# Task brief
The whole of the data is to be returned without a single change.

───── Extracted records

Computed values

At the TASK level, NiCo$_{4}$Fe (No. 156) shows a density of electronic states g(E) within roughly 0.2 eV on either side of the Fermi level of 0.735 states/eV per atom, a spin polarization near E$_{F}$ of -67.67 % and a largest local spin magnetic moment μ$_{spin}$ of 2.867 Bohr magnetons.

At the OFR2 level, YRu2Ga3 (P6/mmm) shows a density of electronic states g(E) within roughly 0.2 eV on either side of the Fermi level of 1.054 states/eV per atom.

According to DFT-LDA, ZnMgSi (No. 189) has a density of electronic states g(E) within roughly 0.2 eV on either side of the Fermi level of 0.272 states/eV per atom.

At the r2SCAN meta-GGA level, Cu3Au-type Pt$_{3}$Mn ((110) in-plane biaxial strain of -0.8%) shows a density of electronic states g(E) within roughly 0.2 eV on either side of the Fermi level of 0.694 states/eV per atom, a mean Fermi velocity ⟨v$_{F}$⟩ of 4.816 10⁵ m/s, a spin polarization near E$_{F}$ of 21.45 %, a largest local spin magnetic moment μ$_{spin}$ of 4.116 Bohr magnetons, a strain energy of 2.344 meV/atom and a mean biaxial stress (tension positive) of -3.182 GPa. Experiment gives unstrained Pt3Mn (Cu3Au type, Pm-3m) an ordered moment of 3.6 μB (for Mn, 77 K, atomically ordered).

According to HSE06 hybrid DFT, B19 IrMo (No. 51) (ε_[001] = -1%, uniaxial) has a density of electronic states g(E) within roughly 0.2 eV on either side of the Fermi level of 0.513 states/eV per atom, a mean Fermi velocity ⟨v$_{F}$⟩ of 6.824 10⁵ m/s, a strain energy of 2.471 meV/atom and a uniaxial stress σ (positive in tension) of -5.555 GPa.

At the HSE06 hybrid DFT level, inverse Heusler CoFe$_{2}$Si (No. 216) ((001) in-plane biaxial strain of -0.75%) (remark: doubtful: the cells may be in different spin or electronic states, so their differences needn't come from the stated change) shows a density of electronic states g(E) within roughly 0.2 eV on either side of the Fermi level of 0.131 states/eV per atom, a spin polarization near E$_{F}$ of 80.14 %, a largest local spin magnetic moment μ$_{spin}$ of 3.182 Bohr magnetons, a strain energy of -52.60 meV/atom and a mean biaxial stress (tension positive) of 2.909 GPa.

At the TPSS level, Al$_{2}$Y (No. 191) shows a density of electronic states g(E) within roughly 0.2 eV on either side of the Fermi level of 0.406 states/eV per atom and a mean Fermi velocity ⟨v$_{F}$⟩ of 5.831 10⁵ m/s.

At the HSE06 hybrid DFT level, SnAuZr$_{6}$ (No. 200) shows a density of electronic states g(E) within roughly 0.2 eV on either side of the Fermi level of 0.504 states/eV per atom.

According to HSE06 hybrid DFT, AgB (No. 166) has a density of electronic states g(E) within roughly 0.2 eV on either side of the Fermi level of 0.203 states/eV per atom.

According to rSCAN, A15 SnNb$_{3}$ (No. 223) (ε_[111] = -1%, uniaxial) has a density of electronic states g(E) within roughly 0.2 eV on either side of the Fermi level of 1.378 states/eV per atom.

At the DFT-LDA level, AuNiHf$_{2}$ (No. 99) shows a density of electronic states g(E) within roughly 0.2 eV on either side of the Fermi level of 0.611 states/eV per atom and a mean Fermi velocity ⟨v$_{F}$⟩ of 3.914 10⁵ m/s.

At the revTPSS level, MoRuIrO6 (P3m1) (-1% biaxial strain in the (0001) plane) shows a density of electronic states g(E) within roughly 0.2 eV on either side of the Fermi level of 0.298 states/eV per atom, a spin polarization near E$_{F}$ of -5.38 % and a largest local spin magnetic moment μ$_{spin}$ of 1.643 Bohr magnetons.

According to HISS, Zr2Ti2GeSi (P4mm) (+2% biaxial strain in the (001) plane) has a density of electronic states g(E) within roughly 0.2 eV on either side of the Fermi level of 0.545 states/eV per atom, a strain energy of 10.60 meV/atom and a mean biaxial stress (tension positive) of 5.204 GPa.

According to mBEEF, Nb$_{3}$V$_{2}$N$_{5}$ (No. 187) has a density of electronic states g(E) within roughly 0.2 eV on either side of the Fermi level of 0.138 states/eV per atom.

According to TPSS, RhNiBaGe$_{2}$ (No. 119) has a density of electronic states g(E) within roughly 0.2 eV on either side of the Fermi level of 0.606 states/eV per atom.

At the HSE03 level, V$_{3}$Se (No. 223) (lattice parameters set to Nb$_{3}$Se values) shows a density of electronic states g(E) within roughly 0.2 eV on either side of the Fermi level of 0.803 states/eV per atom.

At the PBEsol+SOC level, rutile NbO$_{2}$ (No. 136) shows a density of electronic states g(E) within roughly 0.2 eV on either side of the Fermi level of 0.497 states/eV per atom.

According to DFT (PBEsol), CoPtO$_{2}$ delafossite (strained +4.5% in shear between [1$\bar{1}$00] and [11$\bar{2}$0]) has a density of electronic states g(E) within roughly 0.2 eV on either side of the Fermi level of 0.182 states/eV per atom, a mean Fermi velocity ⟨v$_{F}$⟩ of 5.907 10⁵ m/s, a direction-averaged ω$_{p}$ of 4.632 eV, an orientation-averaged ρλ product of 20.22 10⁻¹⁶ Ω m², a strain energy of 6.495 meV/atom and a shear component of the stress tensor of 4.707 GPa.

At the DFT (PBEsol) level, CuPt$_{2}$Hf (No. 123) shows a density of electronic states g(E) within roughly 0.2 eV on either side of the Fermi level of 0.611 states/eV per atom, a mean Fermi velocity ⟨v$_{F}$⟩ of 3.584 10⁵ m/s, a Voigt–Reuss–Hill shear modulus of 66.20 GPa, a Young's modulus (Voigt–Reuss–Hill average) of 180.3 GPa, a C11 of 286.3 GPa and a C12 of 188.9 GPa.

At the HSE06 hybrid DFT level, GaPtTi$_{6}$ (No. 200) shows a density of electronic states g(E) within roughly 0.2 eV on either side of the Fermi level of 0.620 states/eV per atom.

At the r2SCAN+rVV10 level, Pd2AgSb (Fm-3m) shows a density of electronic states g(E) within roughly 0.2 eV on either side of the Fermi level of 0.455 states/eV per atom and a mean Fermi velocity ⟨v$_{F}$⟩ of 6.976 10⁵ m/s.

According to BEEF-vdW, In$_{2}$Se (No. 164) (lattice parameters set to In$_{2}$Te values) has a density of electronic states g(E) within roughly 0.2 eV on either side of the Fermi level of 0.058 states/eV per atom.

At the DFT (PBEsol) level, Y$_{2}$SiSe (No. 141) shows a density of electronic states g(E) within roughly 0.2 eV on either side of the Fermi level of 0.220 states/eV per atom, a Voigt–Reuss–Hill shear modulus of 48.23 GPa, a Young's modulus (Voigt–Reuss–Hill average) of 119.6 GPa, a C11 of 194.9 GPa, a C12 of 20.39 GPa and a C13 of 20.21 GPa.

At the r2SCAN meta-GGA level, Ni5Al (Cmmm) shows a density of electronic states g(E) within roughly 0.2 eV on either side of the Fermi level of 0.751 states/eV per atom, a spin polarization near E$_{F}$ of -51.88 % and a largest local spin magnetic moment μ$_{spin}$ of 0.527 Bohr magnetons.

──────────

# Solution for this task
Computed values

At the TASK level, NiCo$_{4}$Fe (No. 156) shows a density of electronic states g(E) within roughly 0.2 eV on either side of the Fermi level of 0.735 states/eV per atom, a spin polarization near E$_{F}$ of -67.67 % and a largest local spin magnetic moment μ$_{spin}$ of 2.867 Bohr magnetons.

At the OFR2 level, YRu2Ga3 (P6/mmm) shows a density of electronic states g(E) within roughly 0.2 eV on either side of the Fermi level of 1.054 states/eV per atom.

According to DFT-LDA, ZnMgSi (No. 189) has a density of electronic states g(E) within roughly 0.2 eV on either side of the Fermi level of 0.272 states/eV per atom.

At the r2SCAN meta-GGA level, Cu3Au-type Pt$_{3}$Mn ((110) in-plane biaxial strain of -0.8%) shows a density of electronic states g(E) within roughly 0.2 eV on either side of the Fermi level of 0.694 states/eV per atom, a mean Fermi velocity ⟨v$_{F}$⟩ of 4.816 10⁵ m/s, a spin polarization near E$_{F}$ of 21.45 %, a largest local spin magnetic moment μ$_{spin}$ of 4.116 Bohr magnetons, a strain energy of 2.344 meV/atom and a mean biaxial stress (tension positive) of -3.182 GPa. Experiment gives unstrained Pt3Mn (Cu3Au type, Pm-3m) an ordered moment of 3.6 μB (for Mn, 77 K, atomically ordered).

According to HSE06 hybrid DFT, B19 IrMo (No. 51) (ε_[001] = -1%, uniaxial) has a density of electronic states g(E) within roughly 0.2 eV on either side of the Fermi level of 0.513 states/eV per atom, a mean Fermi velocity ⟨v$_{F}$⟩ of 6.824 10⁵ m/s, a strain energy of 2.471 meV/atom and a uniaxial stress σ (positive in tension) of -5.555 GPa.

At the HSE06 hybrid DFT level, inverse Heusler CoFe$_{2}$Si (No. 216) ((001) in-plane biaxial strain of -0.75%) (remark: doubtful: the cells may be in different spin or electronic states, so their differences needn't come from the stated change) shows a density of electronic states g(E) within roughly 0.2 eV on either side of the Fermi level of 0.131 states/eV per atom, a spin polarization near E$_{F}$ of 80.14 %, a largest local spin magnetic moment μ$_{spin}$ of 3.182 Bohr magnetons, a strain energy of -52.60 meV/atom and a mean biaxial stress (tension positive) of 2.909 GPa.

At the TPSS level, Al$_{2}$Y (No. 191) shows a density of electronic states g(E) within roughly 0.2 eV on either side of the Fermi level of 0.406 states/eV per atom and a mean Fermi velocity ⟨v$_{F}$⟩ of 5.831 10⁵ m/s.

At the HSE06 hybrid DFT level, SnAuZr$_{6}$ (No. 200) shows a density of electronic states g(E) within roughly 0.2 eV on either side of the Fermi level of 0.504 states/eV per atom.

According to HSE06 hybrid DFT, AgB (No. 166) has a density of electronic states g(E) within roughly 0.2 eV on either side of the Fermi level of 0.203 states/eV per atom.

According to rSCAN, A15 SnNb$_{3}$ (No. 223) (ε_[111] = -1%, uniaxial) has a density of electronic states g(E) within roughly 0.2 eV on either side of the Fermi level of 1.378 states/eV per atom.

At the DFT-LDA level, AuNiHf$_{2}$ (No. 99) shows a density of electronic states g(E) within roughly 0.2 eV on either side of the Fermi level of 0.611 states/eV per atom and a mean Fermi velocity ⟨v$_{F}$⟩ of 3.914 10⁵ m/s.

At the revTPSS level, MoRuIrO6 (P3m1) (-1% biaxial strain in the (0001) plane) shows a density of electronic states g(E) within roughly 0.2 eV on either side of the Fermi level of 0.298 states/eV per atom, a spin polarization near E$_{F}$ of -5.38 % and a largest local spin magnetic moment μ$_{spin}$ of 1.643 Bohr magnetons.

According to HISS, Zr2Ti2GeSi (P4mm) (+2% biaxial strain in the (001) plane) has a density of electronic states g(E) within roughly 0.2 eV on either side of the Fermi level of 0.545 states/eV per atom, a strain energy of 10.60 meV/atom and a mean biaxial stress (tension positive) of 5.204 GPa.

According to mBEEF, Nb$_{3}$V$_{2}$N$_{5}$ (No. 187) has a density of electronic states g(E) within roughly 0.2 eV on either side of the Fermi level of 0.138 states/eV per atom.

According to TPSS, RhNiBaGe$_{2}$ (No. 119) has a density of electronic states g(E) within roughly 0.2 eV on either side of the Fermi level of 0.606 states/eV per atom.

At the HSE03 level, V$_{3}$Se (No. 223) (lattice parameters set to Nb$_{3}$Se values) shows a density of electronic states g(E) within roughly 0.2 eV on either side of the Fermi level of 0.803 states/eV per atom.

At the PBEsol+SOC level, rutile NbO$_{2}$ (No. 136) shows a density of electronic states g(E) within roughly 0.2 eV on either side of the Fermi level of 0.497 states/eV per atom.

According to DFT (PBEsol), CoPtO$_{2}$ delafossite (strained +4.5% in shear between [1$\bar{1}$00] and [11$\bar{2}$0]) has a density of electronic states g(E) within roughly 0.2 eV on either side of the Fermi level of 0.182 states/eV per atom, a mean Fermi velocity ⟨v$_{F}$⟩ of 5.907 10⁵ m/s, a direction-averaged ω$_{p}$ of 4.632 eV, an orientation-averaged ρλ product of 20.22 10⁻¹⁶ Ω m², a strain energy of 6.495 meV/atom and a shear component of the stress tensor of 4.707 GPa.

At the DFT (PBEsol) level, CuPt$_{2}$Hf (No. 123) shows a density of electronic states g(E) within roughly 0.2 eV on either side of the Fermi level of 0.611 states/eV per atom, a mean Fermi velocity ⟨v$_{F}$⟩ of 3.584 10⁵ m/s, a Voigt–Reuss–Hill shear modulus of 66.20 GPa, a Young's modulus (Voigt–Reuss–Hill average) of 180.3 GPa, a C11 of 286.3 GPa and a C12 of 188.9 GPa.

At the HSE06 hybrid DFT level, GaPtTi$_{6}$ (No. 200) shows a density of electronic states g(E) within roughly 0.2 eV on either side of the Fermi level of 0.620 states/eV per atom.

At the r2SCAN+rVV10 level, Pd2AgSb (Fm-3m) shows a density of electronic states g(E) within roughly 0.2 eV on either side of the Fermi level of 0.455 states/eV per atom and a mean Fermi velocity ⟨v$_{F}$⟩ of 6.976 10⁵ m/s.

According to BEEF-vdW, In$_{2}$Se (No. 164) (lattice parameters set to In$_{2}$Te values) has a density of electronic states g(E) within roughly 0.2 eV on either side of the Fermi level of 0.058 states/eV per atom.

At the DFT (PBEsol) level, Y$_{2}$SiSe (No. 141) shows a density of electronic states g(E) within roughly 0.2 eV on either side of the Fermi level of 0.220 states/eV per atom, a Voigt–Reuss–Hill shear modulus of 48.23 GPa, a Young's modulus (Voigt–Reuss–Hill average) of 119.6 GPa, a C11 of 194.9 GPa, a C12 of 20.39 GPa and a C13 of 20.21 GPa.

At the r2SCAN meta-GGA level, Ni5Al (Cmmm) shows a density of electronic states g(E) within roughly 0.2 eV on either side of the Fermi level of 0.751 states/eV per atom, a spin polarization near E$_{F}$ of -51.88 % and a largest local spin magnetic moment μ$_{spin}$ of 0.527 Bohr magnetons.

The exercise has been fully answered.